HOW TO COMPLETE THIS TASK
Report how many lines in the data below hold the string "nearest". Nothing else should appear in the answer.

Extracted records:
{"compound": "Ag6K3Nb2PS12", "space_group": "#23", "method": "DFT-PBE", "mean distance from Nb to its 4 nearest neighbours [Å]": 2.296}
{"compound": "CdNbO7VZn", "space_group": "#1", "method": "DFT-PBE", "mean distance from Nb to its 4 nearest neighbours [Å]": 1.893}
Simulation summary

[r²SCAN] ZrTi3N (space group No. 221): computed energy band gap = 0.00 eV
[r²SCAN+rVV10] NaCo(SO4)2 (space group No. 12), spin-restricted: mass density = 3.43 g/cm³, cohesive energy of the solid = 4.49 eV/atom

TASK RESPONSE
2